__TASK__: Filter the data for lines with the word "products", then copy every line so identified.

START MATERIAL TO PROCESS

Calculations on the reaction HfI4 → HfI3* + I* at a full inhibitor layer of 3-hexyne (bound by hexyne → C6H9* + ½ H2; 2.7 per nm²) on clean Cu(111) surface (1.48 nm² slab cell, gas phase at 10 Pa) with transition-state theory on rev-vdW-DF2//r2SCAN+rVV10 (remark: not checked against measurements; the inhibitors move aside, over an unknown barrier; the product can fall back, so it assumes a further step that takes 1 s; with estimated vibrations) yield a log10(net TOF / s⁻¹) at 150 °C, without competing reactions of -4.0, a log10(net TOF / s⁻¹) at 250 °C, without competing reactions of -5.8 and a log10(net TOF / s⁻¹) at 350 °C, without competing reactions of -7.0.
With transition-state theory on rev-vdW-DF2//r2SCAN+rVV10, we obtain for the reaction aniline → NHPh* + H* (by N-H scission, opening one of the surface's Si-N bonds) on amorphous Si3N4 with 4.3 × 10¹⁴ F/cm² and 4.3 × 10¹⁴ NH/cm² (1.16 nm² slab cell, gas phase at 10 Pa) (remark: this method missed its lab check on sticking probabilities; its edge-sharing tetrahedra may be unusually reactive; one patch of a glass that a learned potential made; the product can fall back, so it assumes a further step that takes 1 s; the slab has a lower form) a log10(net TOF / s⁻¹) at 150 °C, without competing reactions of -5.1, a log10(net TOF / s⁻¹) at 250 °C, without competing reactions of -4.6, a log10(net TOF / s⁻¹) at 350 °C, without competing reactions of -5.7 and a log10(net TOF / s⁻¹) at 450 °C, without competing reactions of -6.8.
With transition-state theory on ωB97M-V//r2SCAN+rVV10, we obtain for the reaction O-H* + Ru(EtCp)2 → O-Ru(EtCp)* + EtCpH (Ru(EtCp)2 = bis(ethylcyclopentadienyl)ruthenium) at a full inhibitor layer of (dimethylamino)trimethylsilane (bound by SiMe3(NMe2) + H* → SiC3H9* + C2H7N; 2.8 per nm²) on amorphous SiO2 with 4.1 OH per 100 Å² of surface (1.45 nm² slab cell, gas phase at 10 Pa) (remark: not checked against measurements; a higher saddle may lie on the way; an unconfirmed saddle; one patch of a glass that a learned potential made; the slab has a lower form; with estimated vibrations) a log10(net TOF / s⁻¹) at 150 °C, without competing reactions of -45.9, a log10(net TOF / s⁻¹) at 250 °C, without competing reactions of -37.8 and a log10(net TOF / s⁻¹) at 350 °C, without competing reactions of -32.2.
Calculations on the reaction [C5H7O2]* + Ru(tmm)(CO)3 → [C5H7O2]Ru(tmm)(CO)2* + CO (Ru(tmm)(CO)3 = tricarbonyl(trimethylenemethane)ruthenium) at a full inhibitor layer of acetylacetone (enol) (bound by Hacac + OH* → C5H7O2* + H2O; 3.6 per nm²), less one molecule per cell, on amorphous Al2O3 with 7.2 OH per 100 Å² of surface (1.11 nm² slab cell, gas phase at 10 Pa) with transition-state theory on HSE06-D3(BJ)//r2SCAN+rVV10 (remark: not checked against measurements; an unconfirmed saddle; one patch of a glass that a learned potential made; the slab has a lower form; with estimated vibrations) yield a log10(net TOF / s⁻¹) at 150 °C, without competing reactions of -19.3, a log10(net TOF / s⁻¹) at 250 °C, without competing reactions of -15.9 and a log10(net TOF / s⁻¹) at 350 °C, without competing reactions of -13.6.
Calculations on the reaction Ru(tmm)(CO)3 → Ru(tmm)(CO)2* + CO* (Ru(tmm)(CO)3 = tricarbonyl(trimethylenemethane)ruthenium) at a full inhibitor layer of acetic acid (bound by AcOH → C2H3O2* + ½ H2; 7.6 per nm²), less one molecule per cell, on clean Ru(0001) surface (1.57 nm² slab cell, gas phase at 10 Pa) with transition-state theory on r2SCAN+rVV10 (remark: not checked against measurements; from a constrained structure, not a true saddle; the final products' energy is unknown; the inhibitors move aside, over an unknown barrier; with estimated vibrations) yield a log10(net TOF / s⁻¹) at 150 °C, without competing reactions of -27.3, a log10(net TOF / s⁻¹) at 250 °C, without competing reactions of -22.3 and a log10(net TOF / s⁻¹) at 350 °C, without competing reactions of -18.9.
Calculations on the reaction Hf(NEtMe)4 → Hf(NEtMe)3* + NEtMe* (with further changes of bonds; Hf(NEtMe)4 = tetrakis(ethylmethylamido)hafnium) on monoclinic ZrO2(-111), hydroxylated (4.5 bridging OH per nm²) (1.33 nm² slab cell, gas phase at 10 Pa) with transition-state theory on ωB97M-V//r2SCAN+rVV10 (remark: r2SCAN+rVV10 missed its lab check on sticking probabilities; a higher saddle may lie on the way; an upper limit; includes a rearrangement of the surface; no saddle was found; other bonds change too) yield a log10(net TOF / s⁻¹) at 150 °C, without competing reactions of 4.1, a log10(net TOF / s⁻¹) at 250 °C, without competing reactions of 4.1, a log10(net TOF / s⁻¹) at 350 °C, without competing reactions of 4.0 and a log10(net TOF / s⁻¹) at 450 °C, without competing reactions of 4.0.
With transition-state theory on optB88-vdW//r2SCAN+rVV10, we obtain for the reaction [O]* + Mo(CO)6 → [O]Mo(CO)5* + CO at a full inhibitor layer of butanoic acid (bound by nPrCOOH → C4H7O* + O* + ½ H2; 3.9 per nm²), less one molecule per cell, on clean Mo(110) surface (1.54 nm² slab cell, gas phase at 10 Pa) (remark: not checked against measurements; from a constrained structure, not a true saddle; other bonds change too; with estimated vibrations) a log10(net TOF / s⁻¹) at 150 °C, without competing reactions of -4.7, a log10(net TOF / s⁻¹) at 250 °C, without competing reactions of -4.5 and a log10(net TOF / s⁻¹) at 350 °C, without competing reactions of -4.4.
With transition-state theory on r2SCAN+rVV10, we obtain for the reaction HfCp(OMe)3 → C8H13HfO3* + H* (by C-H scission; HfCp(OMe)3 = (cyclopentadienyl)trimethoxohafnium) at a full inhibitor layer of aniline (bound by aniline → C6H6N* + ½ H2; 2.0 per nm²), less one molecule per cell, on clean W(110) surface (1.48 nm² slab cell, gas phase at 10 Pa) (remark: not checked against measurements; with estimated vibrations) a log10(net TOF / s⁻¹) at 150 °C, without competing reactions of 4.1, a log10(net TOF / s⁻¹) at 250 °C, without competing reactions of 4.1 and a log10(net TOF / s⁻¹) at 350 °C, without competing reactions of 4.1.
With transition-state theory on r2SCAN+rVV10, we obtain for the reaction C4H12NOSi* + H* → C4H13NOSi at a full inhibitor layer of bis(dimethylamino)dimethylsilane (bound by SiMe2(NMe2)2 + H* → SiC4H12N* + C2H7N; 2.0 per nm²) on amorphous TiO2 with 4.1 OH per 100 Å² of surface (simulation cell cross-section 1.46 nm²) (remark: this method missed its lab check on layers' densities and losses; a higher saddle may lie on the way; one patch of a glass that a learned potential made; the loss may only thin the layer) a log10(net TOF / s⁻¹) at 150 °C, without competing reactions of 2.2, a log10(net TOF / s⁻¹) at 250 °C, without competing reactions of 4.5, a log10(net TOF / s⁻¹) at 350 °C, without competing reactions of 5.7 and a log10(net TOF / s⁻¹) at 450 °C, without competing reactions of 6.6.
Calculations on the reaction [C4H9S]* + Mo(NMe2)4 → NMe2* + [C4H9S]Mo(NMe2)3 (Mo(NMe2)4 = tetrakis(dimethylamido)molybdenum) at a full inhibitor layer of butanethiol (bound by BuSH → C4H9S* + ½ H2; 5.6 per nm²) on bare TiN(100) surface (1.78 nm² slab cell, gas phase at 10 Pa) with transition-state theory on optB88-vdW//r2SCAN+rVV10 (remark: not checked against measurements; from a constrained structure, not a true saddle; its electronic state is in doubt; the final products' energy is unknown; the reference layer relaxed to a lower form; with estimated vibrations) yield a log10(net TOF / s⁻¹) at 150 °C, without competing reactions of -86.8, a log10(net TOF / s⁻¹) at 250 °C, without competing reactions of -71.5 and a log10(net TOF / s⁻¹) at 350 °C, without competing reactions of -61.1.
Calculations on the reaction O-H* + Hf(NO3)4 → O-Hf(NO3)3* + HNO3 on native oxide of molybdenum, modeled as amorphous MoO3 with 4.1 OH per nm² (1.46 nm² slab cell, gas phase at 10 Pa) with transition-state theory on rev-vdW-DF2//r2SCAN+rVV10 (remark: this method missed its lab check on sticking probabilities; a structure isn't fully relaxed; one patch of a glass that a learned potential made) yield a log10(net TOF / s⁻¹) at 150 °C, without competing reactions of 4.0, a log10(net TOF / s⁻¹) at 250 °C, without competing reactions of 3.5, a log10(net TOF / s⁻¹) at 350 °C, without competing reactions of 2.8 and a log10(net TOF / s⁻¹) at 450 °C, without competing reactions of 2.2.
Calculations on the reaction O-H* + Hf(MeCp)2Me(OMe) → O-Hf(MeCp)2Me* + MeOH (Hf(MeCp)2Me(OMe) = methoxo(methyl)bis(methylcyclopentadienyl)hafnium) at a full inhibitor layer of aniline (bound by aniline + OH* → C6H6N* + H2O; 4.2 per nm²), less one molecule per cell, on amorphous HfO2 with 6.7 OH per 100 Å² of surface (1.19 nm² slab cell, gas phase at 10 Pa) with transition-state theory on HSE06-D3(BJ)//r2SCAN+rVV10 (remark: not checked against measurements; a surface atom is drawn up, over an unknown barrier; an unconfirmed saddle; one patch of a glass that a learned potential made; with estimated vibrations) yield a log10(net TOF / s⁻¹) at 150 °C, without competing reactions of -20.6, a log10(net TOF / s⁻¹) at 250 °C, without competing reactions of -17.5 and a log10(net TOF / s⁻¹) at 350 °C, without competing reactions of -15.3.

END MATERIAL TO PROCESS

__TASK SOLUTION__:
Calculations on the reaction Ru(tmm)(CO)3 → Ru(tmm)(CO)2* + CO* (Ru(tmm)(CO)3 = tricarbonyl(trimethylenemethane)ruthenium) at a full inhibitor layer of acetic acid (bound by AcOH → C2H3O2* + ½ H2; 7.6 per nm²), less one molecule per cell, on clean Ru(0001) surface (1.57 nm² slab cell, gas phase at 10 Pa) with transition-state theory on r2SCAN+rVV10 (remark: not checked against measurements; from a constrained structure, not a true saddle; the final products' energy is unknown; the inhibitors move aside, over an unknown barrier; with estimated vibrations) yield a log10(net TOF / s⁻¹) at 150 °C, without competing reactions of -27.3, a log10(net TOF / s⁻¹) at 250 °C, without competing reactions of -22.3 and a log10(net TOF / s⁻¹) at 350 °C, without competing reactions of -18.9.
Calculations on the reaction [C4H9S]* + Mo(NMe2)4 → NMe2* + [C4H9S]Mo(NMe2)3 (Mo(NMe2)4 = tetrakis(dimethylamido)molybdenum) at a full inhibitor layer of butanethiol (bound by BuSH → C4H9S* + ½ H2; 5.6 per nm²) on bare TiN(100) surface (1.78 nm² slab cell, gas phase at 10 Pa) with transition-state theory on optB88-vdW//r2SCAN+rVV10 (remark: not checked against measurements; from a constrained structure, not a true saddle; its electronic state is in doubt; the final products' energy is unknown; the reference layer relaxed to a lower form; with estimated vibrations) yield a log10(net TOF / s⁻¹) at 150 °C, without competing reactions of -86.8, a log10(net TOF / s⁻¹) at 250 °C, without competing reactions of -71.5 and a log10(net TOF / s⁻¹) at 350 °C, without competing reactions of -61.1.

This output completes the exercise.